[Activity]: In the records below, count each line where the word "trigonal" appears, and reply with that number only.

[Records for this task]:
## PtCr$_{8}$ (I4/mmm, tetragonal)
SevenNet-l3i5 (machine-learned potential) results
modulus of rigidity (Hill average): 60.12 GPa
aggregate Young's modulus Y (VRH): 166.8 GPa
C$_{11}$: 290.1 GPa
C$_{12}$: 218.0 GPa
C$_{13}$: 220.6 GPa
C$_{33}$: 317.1 GPa

## MnFe3PdNi5 (Pmm2)
MACE-MPA-0 (machine-learned potential) results
modulus of rigidity (Hill average): 79.40 GPa
aggregate Young's modulus Y (VRH): 205.5 GPa
polycrystalline Poisson's ratio ν (Hill average): 0.294
longitudinal wave speed c$_{L}$ in a polycrystal: 5.601 km s⁻¹
transverse elastic wave velocity in the polycrystal: 3.026 km s⁻¹
θ$_{D}$^el: 440.2 K

## ordered LiMg$_{0.5}$Cd$_{0.5}$Bi (P$\bar{4}$m2, tetragonal)
r2SCAN meta-GGA results
modulus of rigidity (Hill average): 22.63 GPa
aggregate Young's modulus Y (VRH): 56.08 GPa
C$_{11}$: 69.20 GPa
C$_{12}$: 15.01 GPa
C$_{13}$: 23.70 GPa

## Ag2MnSiSSe3 (Cm)
DFT (PBEsol) results
modulus of rigidity (Hill average): 15.31 GPa
aggregate Young's modulus Y (VRH): 42.41 GPa
maximum spin magnetic moment on a single atom: 4.166 μ_B
polycrystalline Poisson's ratio ν (Hill average): 0.385
longitudinal wave speed c$_{L}$ in a polycrystal: 3.999 km s⁻¹
transverse elastic wave velocity in the polycrystal: 1.728 km s⁻¹

## Ag$_{2}$Ba$_{3}$P$_{4}$ (C2/m, monoclinic)
PET-MAD-S 1.6 (machine-learned potential) results
modulus of rigidity (Hill average): 26.52 GPa
aggregate Young's modulus Y (VRH): 68.29 GPa
polycrystalline Poisson's ratio ν (Hill average): 0.287
longitudinal wave speed c$_{L}$ in a polycrystal: 4.047 km s⁻¹
transverse elastic wave velocity in the polycrystal: 2.210 km s⁻¹
θ$_{D}$^el: 249.2 K

## IrBa$_{2}$O$_{4}$ (I4/mmm, tetragonal)
SevenNet-l3i5 (machine-learned potential) results
modulus of rigidity (Hill average): 46.14 GPa
aggregate Young's modulus Y (VRH): 121.3 GPa
C$_{11}$: 187.2 GPa
C$_{12}$: 71.70 GPa
C$_{13}$: 72.67 GPa
C$_{33}$: 175.4 GPa

## PbZn$_{2}$Y$_{2}$ (P4/mbm, tetragonal)
r2SCAN meta-GGA results
modulus of rigidity (Hill average): 42.60 GPa
aggregate Young's modulus Y (VRH): 105.6 GPa
C$_{11}$: 121.0 GPa
C$_{12}$: 40.71 GPa
C$_{13}$: 42.62 GPa
C$_{33}$: 115.2 GPa

## Ca4SbS2Cl (I4/mmm), on the lattice of Ca4AsS2Cl
r2SCAN meta-GGA results
modulus of rigidity (Hill average): 36.66 GPa
aggregate Young's modulus Y (VRH): 91.66 GPa
C$_{11}$: 152.4 GPa
C$_{12}$: 22.34 GPa
C$_{13}$: 21.34 GPa

## ordered Cd$_{0.25}$Zn$_{0.75}$Se (P$\bar{4}$m2, tetragonal)
BLYP results
modulus of rigidity (Hill average): 20.14 GPa
aggregate Young's modulus Y (VRH): 53.70 GPa
C$_{11}$: 89.62 GPa
C$_{12}$: 25.59 GPa
C$_{13}$: 45.04 GPa

## lutetium oxide fluoride (R$\bar{3}$m, rhombohedral)
DFT (PBEsol) results
modulus of rigidity (Hill average): 68.62 GPa
aggregate Young's modulus Y (VRH): 179.3 GPa
C$_{11}$: 254.0 GPa
C$_{12}$: 114.5 GPa
C$_{13}$: 110.6 GPa

## CuFe$_{2}$Sc$_{3}$ (P4/mmm, tetragonal)
MACE-MPA-0 (machine-learned potential) results
modulus of rigidity (Hill average): 41.03 GPa
aggregate Young's modulus Y (VRH): 108.0 GPa
C$_{11}$: 176.3 GPa
C$_{12}$: 64.82 GPa
C$_{13}$: 69.63 GPa
C$_{33}$: 127.9 GPa

## ordered Ba$_{0.25}$Ca$_{0.75}$Se (Cmmm, orthorhombic), fixed BaCa$_{3}$S$_{4}$ cell
DFT (PBEsol) results
modulus of rigidity (Hill average): 36.81 GPa
aggregate Young's modulus Y (VRH): 95.26 GPa
polycrystalline Poisson's ratio ν (Hill average): 0.294
longitudinal wave speed c$_{L}$ in a polycrystal: 5.124 km s⁻¹
transverse elastic wave velocity in the polycrystal: 2.768 km s⁻¹

## ZnFe$_{5}$ (Cmmm, orthorhombic)
MACE-MPA-0 (machine-learned potential) results
modulus of rigidity (Hill average): 69.70 GPa
aggregate Young's modulus Y (VRH): 184.3 GPa
polycrystalline Poisson's ratio ν (Hill average): 0.322
longitudinal wave speed c$_{L}$ in a polycrystal: 5.812 km s⁻¹
transverse elastic wave velocity in the polycrystal: 2.978 km s⁻¹
θ$_{D}$^el: 432.2 K

## ordered TaRhAs$_{0.75}$P$_{0.25}$ (Pm, monoclinic)
PET-OMat-S (machine-learned potential) results
modulus of rigidity (Hill average): 48.12 GPa
aggregate Young's modulus Y (VRH): 133.9 GPa
polycrystalline Poisson's ratio ν (Hill average): 0.391
longitudinal wave speed c$_{L}$ in a polycrystal: 4.621 km s⁻¹
transverse elastic wave velocity in the polycrystal: 1.956 km s⁻¹
θ$_{D}$^el: 265.2 K

## ordered Ga$_{0.25}$In$_{0.75}$P$_{0.5}$Sb$_{0.5}$ (Amm2, orthorhombic)
PET-OMAD-S (machine-learned potential) results
modulus of rigidity (Hill average): 23.23 GPa
aggregate Young's modulus Y (VRH): 60.76 GPa
polycrystalline Poisson's ratio ν (Hill average): 0.308
calculated Vickers hardness (empirical relation): 3.507 GPa
longitudinal wave speed c$_{L}$ in a polycrystal: 3.979 km s⁻¹
transverse elastic wave velocity in the polycrystal: 2.096 km s⁻¹

## Cr2Ti3Hf2N7 (R3m)
PET-OMat-S (machine-learned potential) results
modulus of rigidity (Hill average): 149.3 GPa
aggregate Young's modulus Y (VRH): 372.0 GPa
C$_{11}$: 463.7 GPa
C$_{12}$: 156.5 GPa
C$_{13}$: 149.8 GPa
C$_{33}$: 370.3 GPa

## MgGeS2 (P4/mmm)
DFT-LDA results
modulus of rigidity (Hill average): 52.16 GPa
aggregate Young's modulus Y (VRH): 128.0 GPa
C$_{11}$: 145.3 GPa
C$_{12}$: 67.66 GPa
C$_{13}$: 21.58 GPa
C$_{33}$: 189.4 GPa

## FeMn$_{4}$Ta$_{5}$ (P4/mmm, tetragonal)
PET-OMat-S (machine-learned potential) results
modulus of rigidity (Hill average): 100.3 GPa
aggregate Young's modulus Y (VRH): 261.8 GPa
C$_{11}$: 402.1 GPa
C$_{12}$: 137.4 GPa
C$_{13}$: 134.4 GPa
C$_{33}$: 399.2 GPa

## Mo$_{4}$W$_{2}$Ta$_{3}$ (P$\bar{3}$m1, trigonal)
EAM (force field) results
modulus of rigidity (Hill average): 107.7 GPa
aggregate Young's modulus Y (VRH): 282.0 GPa
C$_{11}$: 393.9 GPa
C$_{12}$: 176.7 GPa
C$_{13}$: 170.4 GPa
C$_{33}$: 396.5 GPa

## AlV$_{2}$B$_{2}$ (Cmmm, orthorhombic)
MACE-MPA-0 (machine-learned potential) results
modulus of rigidity (Hill average): 154.3 GPa
aggregate Young's modulus Y (VRH): 383.8 GPa
polycrystalline Poisson's ratio ν (Hill average): 0.243
longitudinal wave speed c$_{L}$ in a polycrystal: 9.640 km s⁻¹
transverse elastic wave velocity in the polycrystal: 5.615 km s⁻¹
θ$_{D}$^el: 854.8 K

## InCuGeS$_{4}$ (I$\bar{4}$, tetragonal)
DFT (PBEsol) results
modulus of rigidity (Hill average): 21.70 GPa
aggregate Young's modulus Y (VRH): 55.36 GPa
C$_{11}$: 59.74 GPa
C$_{12}$: 24.09 GPa
C$_{13}$: 36.18 GPa

## Cd3HgSeTe3 (P3m1)
DFT (PBEsol) results
modulus of rigidity (Hill average): 13.40 GPa
aggregate Young's modulus Y (VRH): 36.46 GPa
C$_{11}$: 62.30 GPa
C$_{12}$: 37.30 GPa
C$_{13}$: 29.80 GPa
C$_{33}$: 71.99 GPa

## CaGeBr$_{6}$ (Fm$\bar{3}$m, cubic)
PET-MAD-S 1.6 (machine-learned potential) results
modulus of rigidity (Hill average): 6.72 GPa
aggregate Young's modulus Y (VRH): 18.42 GPa
C$_{11}$: 55.62 GPa
C$_{12}$: 7.75 GPa
C$_{44}$: 1.77 GPa
polycrystalline Poisson's ratio ν (Hill average): 0.370

## AlCoPtY$_{3}$Mg$_{3}$ (P$\bar{6}$, hexagonal)
MACE-MPA-0 (machine-learned potential) results
modulus of rigidity (Hill average): 21.71 GPa
aggregate Young's modulus Y (VRH): 58.17 GPa
C$_{11}$: 85.06 GPa
C$_{12}$: 34.34 GPa
C$_{13}$: 60.32 GPa
C$_{33}$: 71.44 GPa

## GaBi$_{2}$Zr$_{3}$ (Cmcm, orthorhombic)
PET-OMAD-S (machine-learned potential) results
modulus of rigidity (Hill average): 38.22 GPa
aggregate Young's modulus Y (VRH): 100.7 GPa
polycrystalline Poisson's ratio ν (Hill average): 0.318
longitudinal wave speed c$_{L}$ in a polycrystal: 3.953 km s⁻¹
transverse elastic wave velocity in the polycrystal: 2.042 km s⁻¹
θ$_{D}$^el: 239.4 K

## pyrite-type germanium(IV) oxide
DFT-LDA results
modulus of rigidity (Hill average): 157.7 GPa
aggregate Young's modulus Y (VRH): 392.4 GPa
C$_{11}$: 455.1 GPa
C$_{12}$: 155.7 GPa
C$_{44}$: 163.2 GPa
observed: GeO2 (amorphous, vitreous): Young's modulus = 43.3 GPa (298 K); GeO2 (rutile structure, P42/mnm): shear modulus = 150.8 GPa (298 K, isotropic average)

## Ga$_{2}$CuRu$_{4}$Mn (P4/mmm, tetragonal)
PET-OMat-S (machine-learned potential) results
modulus of rigidity (Hill average): 90.12 GPa
aggregate Young's modulus Y (VRH): 236.4 GPa
C$_{11}$: 366.7 GPa
C$_{12}$: 83.47 GPa
C$_{13}$: 177.3 GPa
C$_{33}$: 272.1 GPa

## Al$_{6}$MnGe$_{2}$ (P$\bar{6}$2m, hexagonal)
MACE-MPA-0 (machine-learned potential) results
modulus of rigidity (Hill average): 21.36 GPa
aggregate Young's modulus Y (VRH): 58.82 GPa
C$_{11}$: 110.9 GPa
C$_{12}$: 69.06 GPa
C$_{13}$: 66.41 GPa
C$_{33}$: 94.17 GPa

## Ni$_{6}$PtFe$_{5}$ (Immm, orthorhombic)
SevenNet-l3i5 (machine-learned potential) results
modulus of rigidity (Hill average): 62.67 GPa
aggregate Young's modulus Y (VRH): 169.4 GPa
polycrystalline Poisson's ratio ν (Hill average): 0.352
longitudinal wave speed c$_{L}$ in a polycrystal: 5.262 km s⁻¹
transverse elastic wave velocity in the polycrystal: 2.517 km s⁻¹
θ$_{D}$^el: 372.7 K

## FePdSrP$_{2}$ (F222, orthorhombic)
PET-OMat-S (machine-learned potential) results
modulus of rigidity (Hill average): 22.44 GPa
aggregate Young's modulus Y (VRH): 59.62 GPa
highest Γ-point phonon frequency of the simulation cell: 352.8 cm^-1
polycrystalline Poisson's ratio ν (Hill average): 0.328
longitudinal wave speed c$_{L}$ in a polycrystal: 3.940 km s⁻¹
transverse elastic wave velocity in the polycrystal: 1.991 km s⁻¹

## MoNb$_{2}$TaC$_{4}$ (P1, triclinic), P1 ordered phase
PET-MAD-S 1.6 (machine-learned potential) results
modulus of rigidity (Hill average): 141.8 GPa
aggregate Young's modulus Y (VRH): 360.3 GPa
highest Γ-point phonon frequency of the simulation cell: 668.0 cm^-1
polycrystalline Poisson's ratio ν (Hill average): 0.271
longitudinal wave speed c$_{L}$ in a polycrystal: 6.859 km s⁻¹
transverse elastic wave velocity in the polycrystal: 3.846 km s⁻¹

## In$_{2}$CuPd$_{3}$ (P3m1, trigonal)
SevenNet-0 (machine-learned potential) results
modulus of rigidity (Hill average): 16.00 GPa
aggregate Young's modulus Y (VRH): 45.40 GPa
C$_{11}$: 92.07 GPa
C$_{12}$: 80.98 GPa
C$_{13}$: 98.17 GPa
C$_{33}$: 182.4 GPa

According to r2SCAN+rVV10, KNaAu2Se2 (P21/m) has a ρ of 6.49 g/cm³, a signed distance to the hull of all other phases (positive above) of 18 meV/atom and a cohesive energy of the solid of 3.25 eV/atom.
At the r2SCAN+rVV10 level, orthorhombic Cs₃Sn₂Cl₇ (Fmm2, No. 42) shows a magnetic moment of 0.00 μB per atom.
Computed values

Li₃Nd₂B₃O₉ in P2₁/c was studied in DFT (r2SCAN), where its 5d-projected electron count per Nd site in the occupied bands equals 1.1, its centroid of the occupied Nd 5d PDOS (E_VBM = 0) equals -3.01 eV, its 2p-projected electron count per B site in the occupied bands equals 1.0, its centroid of the occupied B 2p PDOS (E_VBM = 0) equals -4.30 eV, its 2p-projected electron count per O site in the occupied bands equals 5.0 and its centroid of the occupied O 2p PDOS (E_VBM = 0) equals -2.53 eV.
Within DFT (r2SCAN), AlZr₂Hf in P4/mmm is found to have an avg. Bader vol. (Hf) of 21.1 Å^3, an avg. Bader vol. (Zr) of 19.1 Å^3 and an avg. Bader vol. (Al) of 23.4 Å^3.
VCrO₃ in P1 was studied in hybrid DFT (HSE06), where its calculated direct band gap equals 2.58 eV.
Within DFT (r2SCAN), IrRuFeTi in F4̄3m is found to have a 3d-projected electron count per Ti site in the occupied bands of 2.8, a band center ε_3d − E_F of occupied Ti states of -2.89 eV, a 3d-projected electron count per Fe site in the occupied bands of 6.4, a band center ε_3d − E_F of occupied Fe states of -4.10 eV, a 4d-projected electron count per Ru site in the occupied bands of 7.5 and a band center ε_4d − E_F of occupied Ru states of -2.76 eV.
Within DFT (r2SCAN), Heusler AlTaRu₂ is found to have an interband absorption onset energy of 0.51 eV, a solar absorptance of an opaque sample of 49 %, a T_vis of a 10 nm film of 17 % and a ⟨ε_2^inter⟩ (800–2500 nm) of 8.8.
Within DFT (r2SCAN), ordered Ta₁.₅Nb₁.₅Pd in C2/m is found to have a spectral width of the indefinite-permittivity range of 0.00 eV and a ⟨ε_2^inter⟩ (800–2500 nm) of 55.
CoTaGe in F4̄3m was studied in r²SCAN shifted to the HSE06 gap, where its direct contribution to the absorption coefficient at 589 nm equals 0.00 per μm and its photovoltaic efficiency limit of a 0.5 μm film from direct optical transitions equals 12.0 %.
Within DFT (r2SCAN), Pd₂Ni₃Fe₂ in C2/m is found to have a 3d-projected electron count per Fe site in the occupied bands of 6.5, a band center ε_3d − E_F of occupied Fe states of -3.46 eV, a 3d-projected electron count per Ni site in the occupied bands of 8.8, a band center ε_3d − E_F of occupied Ni states of -2.08 eV, a 4d-projected electron count per Pd site in the occupied bands of 9.3 and a band center ε_4d − E_F of occupied Pd states of -3.75 eV.
Within DFT (r2SCAN), Y₅Ge₆ in Cmmm is found to have a volume of 22.3 Å³/atom.
The 121Sb Mössbauer parameters of AgNi₃Sb₈ in R3̄ was studied in DFT (r2SCAN), where its site-averaged isomer shift δ_IS (rel. to InSb) equals -1.30 mm/s.
Al₃YLa₂ in Cmmm was studied in DFT (r2SCAN), where its 5d-projected electron count per La site in the occupied bands equals 2.4, its band center ε_5d − E_F of occupied La states equals -1.97 eV, its 4f-projected electron count per La site in the occupied bands equals 0.2, its band center ε_4f − E_F of occupied La states equals -1.08 eV, its 4d-projected electron count per Y site in the occupied bands equals 2.1 and its band center ε_4d − E_F of occupied Y states equals -2.02 eV.
Within DFT (r2SCAN), BiPd₄Sr₂Sb₃ in P4̄m2 is found to have a (ρλ)_max (worst transport axis) of 43.9 ×10⁻¹⁶ Ω m².
NiTaS₃ in P2₁/m was studied in r²SCAN+rVV10, where its nearest-neighbour Ni–S distance equals 2.17 Å and its nearest-neighbour Ta–S distance equals 2.33 Å.
Within DFT (r2SCAN), PbBa₂F₈ in Cm is found to have a r2SCAN gap without SOC of 3.05 eV.
Within r²SCAN+rVV10, GaLaTe₂ in P2₁/m is found to have a Pugh ratio (K/G) of 1.54, a compressional wave velocity of 3.80 km/s, a transverse speed of sound of 2.24 km/s, an average speed of sound of 2.48 km/s, a T_D of 240 K and a minimal lattice thermal conductivity (k_min) of 0.48 W m-1 K-1.
ordered Mg₃In₀.₇₅Al₀.₂₅ in P4/mmm was studied in DFT (r2SCAN), where its intensity reflection coefficient at 450 nm equals 84 %, its intensity reflection coefficient at 550 nm equals 81 %, its intensity reflection coefficient at 633 nm equals 83 % and its intensity reflection coefficient at 650 nm equals 84 %.
In₆Au₂Pt in Immm was studied in DFT (r2SCAN), where its spectral width of the indefinite-permittivity range equals 0.00 eV and its ⟨ε_2^inter⟩ (800–2500 nm) equals 23.
RhNi₃Ti₃ in P6₃/m was studied in DFT (r2SCAN), where its CIELAB lightness equals 80, its CIE a* equals -1, its yellowness (b*) equals -1 and its CIELAB chroma C* equals 2.
Within DFT (r2SCAN), AcBaF₅ in C2/c is found to have an avg. Bader vol. (Ba) of 24.2 Å^3, an avg. Bader vol. (Ac) of 20.6 Å^3 and an avg. Bader vol. (F) of 15.4 Å^3.
Fe₂BP₃O₁₂ in P6₃/m was studied in r²SCAN+U, where its principal component of the electric field gradient at the phosphorus site equals 3.74 ×10²¹ V/m² and its (V_xx − V_yy)/V_zz at the P site equals 0.18.
UBi₃K₃Se₈ in R3̄m was studied in r²SCAN+rVV10, where its formation energy relative to the convex hull equals 5 meV atom⁻¹, its atomization energy per atom equals 3.58 eV atom⁻¹, its ρ_calc equals 5.63 g/cm3 and its energy of formation including the spin-orbit interaction equals -0.978 eV atom⁻¹.
AlGa₂Cu₆ in C2/m was studied in DFT (r2SCAN), where its unscreened Drude plasma energy equals 7.70 eV, its minimum principal-axis bare plasma energy ħω_p,min equals 7.46 eV, its lowest bulk plasmon energy equals 15.41 eV, its plasmonic quality factor −ε_1/ε_2 at 633 nm equals 0.79, its solar absorptance of an opaque sample equals 25 % and its T_vis of a 10 nm film equals 26 %.
Within DFT (r2SCAN), Zn₂Pd₃Ca in P6/mmm is found to have an absolute value of the nuclear quadrupole coupling constant of palladium of 179 MHz, a highest NQR transition frequency for Pd of 52.3 MHz, a principal component of the electric field gradient at the zinc site of -7.18 ×10²¹ V/m², a (V_xx − V_yy)/V_zz at the Zn site of 0.00, an absolute value of the nuclear quadrupole coupling constant of zinc of 21.2 MHz and a highest NQR transition frequency for Zn of 6.35 MHz.
In₄Mg₂ScSr in R3̄m was studied in DFT (r2SCAN), where its average Sr Bader charge equals 1.38 e, its average Sc Bader charge equals 1.36 e, its average Mg Bader charge equals 1.44 e and its average In Bader charge equals -1.41 e.
Within r²SCAN shifted to the HSE06 gap, LuAsP₄ in P2₁/m is found to have a refractive index n (λ → ∞) of 3.48, a high-frequency relative permittivity of 12.1, an index of refraction at 589 nm of 4.02, a double refraction at long wavelengths of 0.195, an optical anisotropy Δn (589 nm) of 0.605 and a direct absorption edge (α = 1 μm⁻¹) of 1.21 eV.
UK₂Cl₄F₂ in P1̄ was studied in r²SCAN+U, where its magnitude of the U spin magnetic moment with spin-orbit coupling equals 1.50 Bohr magnetons and its net spin moment μ_S from a spin-orbit calculation equals 1.90 μB per formula unit.
Bi3InSe6 in R3m was studied in r²SCAN+rVV10, where its elastic tensor component C11 equals 75.9 GPa, its elastic tensor component C12 equals 38.0 GPa, its elastic tensor component C13 equals 19.1 GPa, its elastic tensor component C33 equals 36.1 GPa, its elastic tensor component C44 equals 12.6 GPa and its elastic tensor component C14 equals 1.2 GPa.
Within r²SCAN+rVV10, UH₈C₁₄O₆ in C2/m is found to have a principal component of the electric field gradient at the uranium site of 103 ×10²¹ V/m² and a (V_xx − V_yy)/V_zz at the U site of 0.25.
GaAuSi in C2/m was studied in DFT (r2SCAN), where its principal component of the electric field gradient at the gallium site equals -7.21 ×10²¹ V/m², its (V_xx − V_yy)/V_zz at the Ga site equals 0.35, its absolute value of the nuclear quadrupole coupling constant of gallium equals 29.8 MHz, its highest NQR transition frequency for Ga equals 15.2 MHz, its principal component of the electric field gradient at the silicon site equals -2.79 ×10²¹ V/m² and its (V_xx − V_yy)/V_zz at the Si site equals 0.52.
Ba₆As₃O₂ in I4/mmm was studied in r²SCAN+rVV10, where its K_0 equals 41 GPa.
Within DFT (r2SCAN), Sc6AuZn5 in Cmmm is found to have an ε_2^inter(3 eV) of 11 and an ε_2^inter(5 eV) of 7.0.
PuCa₂O₄ in Pbam was studied in DFT (r2SCAN), where its E_f equals -3.34 eV atom⁻¹.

[Answer to this task]: 2